▶ [Required action] Two lines in the listing below mark the span: one contains "Estimates, from a fitted model" and one contains "P4/nmm SrPd0.756Pt0.084Bi2.04 169". Reproduce both of them and everything between, exactly.

### Supplied material

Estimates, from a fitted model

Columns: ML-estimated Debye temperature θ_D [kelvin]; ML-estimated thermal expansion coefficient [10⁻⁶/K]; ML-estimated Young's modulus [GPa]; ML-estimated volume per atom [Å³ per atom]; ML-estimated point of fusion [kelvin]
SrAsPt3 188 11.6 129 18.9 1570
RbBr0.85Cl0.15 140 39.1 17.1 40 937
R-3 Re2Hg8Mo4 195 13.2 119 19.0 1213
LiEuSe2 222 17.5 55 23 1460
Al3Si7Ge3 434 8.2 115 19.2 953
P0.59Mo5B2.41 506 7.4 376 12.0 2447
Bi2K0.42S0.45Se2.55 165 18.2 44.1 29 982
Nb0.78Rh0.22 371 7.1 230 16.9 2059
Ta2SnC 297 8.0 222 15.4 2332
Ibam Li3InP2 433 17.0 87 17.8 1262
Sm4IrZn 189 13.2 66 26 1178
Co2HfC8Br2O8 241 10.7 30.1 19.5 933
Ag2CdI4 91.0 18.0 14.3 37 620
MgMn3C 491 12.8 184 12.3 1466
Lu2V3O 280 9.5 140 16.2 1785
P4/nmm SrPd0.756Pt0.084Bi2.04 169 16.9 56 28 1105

######
### Supplied material

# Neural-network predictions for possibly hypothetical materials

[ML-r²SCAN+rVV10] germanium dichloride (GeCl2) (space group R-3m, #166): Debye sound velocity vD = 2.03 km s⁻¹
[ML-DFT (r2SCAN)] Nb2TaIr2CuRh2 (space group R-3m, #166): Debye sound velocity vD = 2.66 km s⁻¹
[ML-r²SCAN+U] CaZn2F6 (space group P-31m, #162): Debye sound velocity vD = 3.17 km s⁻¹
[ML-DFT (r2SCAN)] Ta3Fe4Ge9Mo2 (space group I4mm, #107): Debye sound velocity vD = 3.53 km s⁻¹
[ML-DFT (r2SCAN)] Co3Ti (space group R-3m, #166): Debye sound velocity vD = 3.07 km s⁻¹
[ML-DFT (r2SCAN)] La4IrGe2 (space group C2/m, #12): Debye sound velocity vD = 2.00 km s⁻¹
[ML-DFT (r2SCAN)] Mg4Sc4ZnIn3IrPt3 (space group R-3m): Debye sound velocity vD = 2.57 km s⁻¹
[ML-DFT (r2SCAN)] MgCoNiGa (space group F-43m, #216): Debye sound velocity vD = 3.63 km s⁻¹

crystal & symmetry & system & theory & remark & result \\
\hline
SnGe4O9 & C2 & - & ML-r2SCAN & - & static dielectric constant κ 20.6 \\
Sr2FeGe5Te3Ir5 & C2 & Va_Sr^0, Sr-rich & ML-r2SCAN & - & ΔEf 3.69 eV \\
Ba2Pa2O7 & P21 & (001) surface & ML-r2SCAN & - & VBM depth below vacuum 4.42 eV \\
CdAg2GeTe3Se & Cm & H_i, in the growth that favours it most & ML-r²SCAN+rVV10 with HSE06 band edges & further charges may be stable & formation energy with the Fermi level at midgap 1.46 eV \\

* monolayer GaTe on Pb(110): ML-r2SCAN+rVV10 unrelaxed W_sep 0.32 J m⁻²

######

▶ [Answer box]
Estimates, from a fitted model

Columns: ML-estimated Debye temperature θ_D [kelvin]; ML-estimated thermal expansion coefficient [10⁻⁶/K]; ML-estimated Young's modulus [GPa]; ML-estimated volume per atom [Å³ per atom]; ML-estimated point of fusion [kelvin]
SrAsPt3 188 11.6 129 18.9 1570
RbBr0.85Cl0.15 140 39.1 17.1 40 937
R-3 Re2Hg8Mo4 195 13.2 119 19.0 1213
LiEuSe2 222 17.5 55 23 1460
Al3Si7Ge3 434 8.2 115 19.2 953
P0.59Mo5B2.41 506 7.4 376 12.0 2447
Bi2K0.42S0.45Se2.55 165 18.2 44.1 29 982
Nb0.78Rh0.22 371 7.1 230 16.9 2059
Ta2SnC 297 8.0 222 15.4 2332
Ibam Li3InP2 433 17.0 87 17.8 1262
Sm4IrZn 189 13.2 66 26 1178
Co2HfC8Br2O8 241 10.7 30.1 19.5 933
Ag2CdI4 91.0 18.0 14.3 37 620
MgMn3C 491 12.8 184 12.3 1466
Lu2V3O 280 9.5 140 16.2 1785
P4/nmm SrPd0.756Pt0.084Bi2.04 169 16.9 56 28 1105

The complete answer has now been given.